* **WHAT TO WORK ON**
Each line from the one containing "With ML-r2SCAN with" to the end of the entries is to be repeated exactly, and no other line.

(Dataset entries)

# Predictions of a model fitted to DFT for possibly hypothetical materials (not calculations)

Calculations on trigonal manganese pyroantimonate with ML-r2SCAN+U yield a bulk modulus of 149 GPa.
With ML-r²SCAN, we obtain for Ta6P2H6N (#123) an estimated energy gap of 0.00 eV.
Calculations on PuSc2Se (#194) with ML-r²SCAN yield an intrinsic resistivity at 300 K of 123 micro-ohm cm.
With ML-r2SCAN with HSE06's shift, we obtain for amorphous lead-selenium-sulfur (20 at.% Pb, 42 at.% Se and 38 at.% S) (remark: a learned potential made the glass; this method failed a lab check) an estimated Tauc bandgap Eg of 1.24 eV.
compound & theory & remark & predicted optical band gap (Tauc) [eV] \\
\hline
amorphous B$_{15.9}$Si$_{15.9}$P$_{3.5}$O$_{64.6}$ & ML-r2SCAN with HSE06's shift & a learned potential made the glass; this method failed a lab check & 8.04 \\
amorphous Al$_{24.3}$Si$_{11.6}$Ti$_{1.5}$O$_{62.6}$ & ML-r2SCAN with HSE06's shift & a learned potential made the glass; this method failed a lab check & 4.50 \\
amorphous Si$_{22.2}$Hf$_{14.8}$O$_{40.9}$N$_{22}$ & ML-r2SCAN with HSE06's shift & a learned potential made the glass; this method failed a lab check & 4.27 \\
amorphous Si$_{22.4}$Sc$_{13.1}$O$_{64.5}$ & ML-r2SCAN with HSE06's shift & a learned potential made the glass; this method failed a lab check & 6.10 \\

Formula  Space group  Method  Specific heat capacity at constant volume c_V (T = 298 K) [J/g·K]
Fe₃MnGe₄  Cm  ML-r2SCAN  0.36
magnesium peroxide  R3̄m  ML-r²SCAN+U+rVV10  1.0
TbBi2O4Cl  P4/mmm  ML-r2SCAN  0.25
C6H8CdCl2Si2  P21/m  ML-r²SCAN+rVV10  0.71
CuCd2AlSe4  I41/a  ML-r²SCAN+rVV10  0.30
Li6LaAs3  P1  ML-r²SCAN+rVV10  0.55
ErLuTe2  R-3m  ML-r2SCAN  0.16
AgHCdGeTe₄  I4̄  ML-r²SCAN+rVV10  0.23
La2FeScO6  R3  ML-r²SCAN+U  0.43
P₄Se₃S₃  Pc  ML-r²SCAN+rVV10  0.47
PtCaSb  Pnma  ML-r2SCAN  0.20
La₃ONSe₂  C2/m  ML-r2SCAN  0.26
CaCrO₅Ta  C2/c  ML-r²SCAN+U  0.43
GaNaF₄  I4/mcm  ML-r2SCAN  0.75
K₂PaO₆P  P2₁/c  ML-r2SCAN  0.44
C₆H₈MgCl₂N₂  P2₁/m  ML-r²SCAN+rVV10  1.0
Cs₂TeSe₂  Cmc2₁  ML-r2SCAN  0.22
CrLi₂Cl₄  C2/c  ML-r²SCAN+U  0.78
ScCrN3  C2221  ML-r2SCAN  0.64
Al₂Mg₂Ca₁₀Se₁₀S₅  P3̄m1  ML-r²SCAN+rVV10  0.46
BeBaS₃  Cc  ML-r2SCAN  0.44
LaAg2  Fd-3m  ML-r2SCAN  0.21
LiCrTc2O6  R3  ML-r²SCAN+U  0.52
ZnHgS4  P2/m  ML-r2SCAN  0.34
AgIr₂B₂  I4/mmm  ML-r2SCAN  0.19
PbScB₂O₆  R3̄  ML-r2SCAN  0.45
CdHgSe₂  P3m1  ML-r²SCAN+rVV10  0.21
AlSrS₄  P1̄  ML-r²SCAN+rVV10  0.54
ZrMn₂Sr₃O₉  P3̄m1  ML-r²SCAN+U  0.48
KLi₃CuC₆O₁₂  C2/c  ML-r²SCAN+U  0.90
SnAg₂CdBaTe₂Se₄  Pnma  ML-r²SCAN+rVV10  0.23
PdCdF₆  R3̄  ML-r2SCAN  0.49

* **TASK ANSWER**
With ML-r2SCAN with HSE06's shift, we obtain for amorphous lead-selenium-sulfur (20 at.% Pb, 42 at.% Se and 38 at.% S) (remark: a learned potential made the glass; this method failed a lab check) an estimated Tauc bandgap Eg of 1.24 eV.
compound & theory & remark & predicted optical band gap (Tauc) [eV] \\
\hline
amorphous B$_{15.9}$Si$_{15.9}$P$_{3.5}$O$_{64.6}$ & ML-r2SCAN with HSE06's shift & a learned potential made the glass; this method failed a lab check & 8.04 \\
amorphous Al$_{24.3}$Si$_{11.6}$Ti$_{1.5}$O$_{62.6}$ & ML-r2SCAN with HSE06's shift & a learned potential made the glass; this method failed a lab check & 4.50 \\
amorphous Si$_{22.2}$Hf$_{14.8}$O$_{40.9}$N$_{22}$ & ML-r2SCAN with HSE06's shift & a learned potential made the glass; this method failed a lab check & 4.27 \\
amorphous Si$_{22.4}$Sc$_{13.1}$O$_{64.5}$ & ML-r2SCAN with HSE06's shift & a learned potential made the glass; this method failed a lab check & 6.10 \\

Formula  Space group  Method  Specific heat capacity at constant volume c_V (T = 298 K) [J/g·K]
Fe₃MnGe₄  Cm  ML-r2SCAN  0.36
magnesium peroxide  R3̄m  ML-r²SCAN+U+rVV10  1.0
TbBi2O4Cl  P4/mmm  ML-r2SCAN  0.25
C6H8CdCl2Si2  P21/m  ML-r²SCAN+rVV10  0.71
CuCd2AlSe4  I41/a  ML-r²SCAN+rVV10  0.30
Li6LaAs3  P1  ML-r²SCAN+rVV10  0.55
ErLuTe2  R-3m  ML-r2SCAN  0.16
AgHCdGeTe₄  I4̄  ML-r²SCAN+rVV10  0.23
La2FeScO6  R3  ML-r²SCAN+U  0.43
P₄Se₃S₃  Pc  ML-r²SCAN+rVV10  0.47
PtCaSb  Pnma  ML-r2SCAN  0.20
La₃ONSe₂  C2/m  ML-r2SCAN  0.26
CaCrO₅Ta  C2/c  ML-r²SCAN+U  0.43
GaNaF₄  I4/mcm  ML-r2SCAN  0.75
K₂PaO₆P  P2₁/c  ML-r2SCAN  0.44
C₆H₈MgCl₂N₂  P2₁/m  ML-r²SCAN+rVV10  1.0
Cs₂TeSe₂  Cmc2₁  ML-r2SCAN  0.22
CrLi₂Cl₄  C2/c  ML-r²SCAN+U  0.78
ScCrN3  C2221  ML-r2SCAN  0.64
Al₂Mg₂Ca₁₀Se₁₀S₅  P3̄m1  ML-r²SCAN+rVV10  0.46
BeBaS₃  Cc  ML-r2SCAN  0.44
LaAg2  Fd-3m  ML-r2SCAN  0.21
LiCrTc2O6  R3  ML-r²SCAN+U  0.52
ZnHgS4  P2/m  ML-r2SCAN  0.34
AgIr₂B₂  I4/mmm  ML-r2SCAN  0.19
PbScB₂O₆  R3̄  ML-r2SCAN  0.45
CdHgSe₂  P3m1  ML-r²SCAN+rVV10  0.21
AlSrS₄  P1̄  ML-r²SCAN+rVV10  0.54
ZrMn₂Sr₃O₉  P3̄m1  ML-r²SCAN+U  0.48
KLi₃CuC₆O₁₂  C2/c  ML-r²SCAN+U  0.90
SnAg₂CdBaTe₂Se₄  Pnma  ML-r²SCAN+rVV10  0.23
PdCdF₆  R3̄  ML-r2SCAN  0.49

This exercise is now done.